In the records that follow, the lines from the one containing "Sr$_2$AgF$_5$: 2.21 303 1.45 26.5" to the one containing "CoSb2.8O0.2 [Im-3]: 26.1 301 4.74 62", inclusive, are to be given again exactly.

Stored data
-------

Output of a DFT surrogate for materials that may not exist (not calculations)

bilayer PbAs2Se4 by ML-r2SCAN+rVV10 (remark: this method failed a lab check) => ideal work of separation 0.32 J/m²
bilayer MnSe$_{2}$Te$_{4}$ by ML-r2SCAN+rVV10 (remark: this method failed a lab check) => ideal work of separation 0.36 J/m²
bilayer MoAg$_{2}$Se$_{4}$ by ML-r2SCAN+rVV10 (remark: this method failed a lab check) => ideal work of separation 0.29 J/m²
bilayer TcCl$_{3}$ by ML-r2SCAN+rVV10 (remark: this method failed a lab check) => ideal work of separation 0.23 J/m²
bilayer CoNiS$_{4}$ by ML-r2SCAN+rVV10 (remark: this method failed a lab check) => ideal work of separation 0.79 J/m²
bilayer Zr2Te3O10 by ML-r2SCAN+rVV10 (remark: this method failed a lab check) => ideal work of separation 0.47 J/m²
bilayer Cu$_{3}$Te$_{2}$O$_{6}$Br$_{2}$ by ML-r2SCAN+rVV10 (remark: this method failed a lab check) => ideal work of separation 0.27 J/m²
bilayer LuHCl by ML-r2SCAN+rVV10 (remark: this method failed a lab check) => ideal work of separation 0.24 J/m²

-------

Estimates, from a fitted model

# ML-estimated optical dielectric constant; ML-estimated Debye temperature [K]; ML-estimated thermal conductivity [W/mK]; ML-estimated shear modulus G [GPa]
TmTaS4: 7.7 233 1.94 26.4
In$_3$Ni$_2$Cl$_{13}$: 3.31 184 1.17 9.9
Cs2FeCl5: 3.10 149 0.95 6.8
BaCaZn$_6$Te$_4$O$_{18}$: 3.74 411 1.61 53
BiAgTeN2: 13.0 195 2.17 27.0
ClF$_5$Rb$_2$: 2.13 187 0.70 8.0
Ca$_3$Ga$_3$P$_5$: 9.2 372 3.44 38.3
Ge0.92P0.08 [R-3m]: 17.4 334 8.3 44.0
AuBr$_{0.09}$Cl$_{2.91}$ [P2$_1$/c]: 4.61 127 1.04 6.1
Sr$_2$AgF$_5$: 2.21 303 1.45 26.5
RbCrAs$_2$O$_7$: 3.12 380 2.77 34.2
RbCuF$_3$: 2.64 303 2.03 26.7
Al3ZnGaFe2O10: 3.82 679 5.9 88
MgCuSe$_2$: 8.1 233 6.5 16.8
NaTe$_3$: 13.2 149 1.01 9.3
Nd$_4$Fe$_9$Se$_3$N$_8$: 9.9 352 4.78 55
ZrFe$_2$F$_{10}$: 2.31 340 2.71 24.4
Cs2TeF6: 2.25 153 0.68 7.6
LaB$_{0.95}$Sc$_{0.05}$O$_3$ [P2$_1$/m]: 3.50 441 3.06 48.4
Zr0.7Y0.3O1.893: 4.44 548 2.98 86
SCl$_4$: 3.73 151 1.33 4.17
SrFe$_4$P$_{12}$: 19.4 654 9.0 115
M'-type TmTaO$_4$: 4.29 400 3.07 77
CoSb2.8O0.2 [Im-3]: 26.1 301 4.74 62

-------

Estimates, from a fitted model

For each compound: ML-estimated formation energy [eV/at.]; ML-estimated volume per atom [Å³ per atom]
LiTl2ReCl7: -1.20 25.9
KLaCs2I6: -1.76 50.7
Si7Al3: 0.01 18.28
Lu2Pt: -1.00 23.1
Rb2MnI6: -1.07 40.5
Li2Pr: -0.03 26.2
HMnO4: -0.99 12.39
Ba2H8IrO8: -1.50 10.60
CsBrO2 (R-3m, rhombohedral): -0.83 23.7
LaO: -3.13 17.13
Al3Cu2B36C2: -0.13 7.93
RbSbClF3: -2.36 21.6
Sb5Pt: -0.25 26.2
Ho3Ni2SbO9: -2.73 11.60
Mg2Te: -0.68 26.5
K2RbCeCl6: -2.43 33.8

-------

Output:
Sr$_2$AgF$_5$: 2.21 303 1.45 26.5
RbCrAs$_2$O$_7$: 3.12 380 2.77 34.2
RbCuF$_3$: 2.64 303 2.03 26.7
Al3ZnGaFe2O10: 3.82 679 5.9 88
MgCuSe$_2$: 8.1 233 6.5 16.8
NaTe$_3$: 13.2 149 1.01 9.3
Nd$_4$Fe$_9$Se$_3$N$_8$: 9.9 352 4.78 55
ZrFe$_2$F$_{10}$: 2.31 340 2.71 24.4
Cs2TeF6: 2.25 153 0.68 7.6
LaB$_{0.95}$Sc$_{0.05}$O$_3$ [P2$_1$/m]: 3.50 441 3.06 48.4
Zr0.7Y0.3O1.893: 4.44 548 2.98 86
SCl$_4$: 3.73 151 1.33 4.17
SrFe$_4$P$_{12}$: 19.4 654 9.0 115
M'-type TmTaO$_4$: 4.29 400 3.07 77
CoSb2.8O0.2 [Im-3]: 26.1 301 4.74 62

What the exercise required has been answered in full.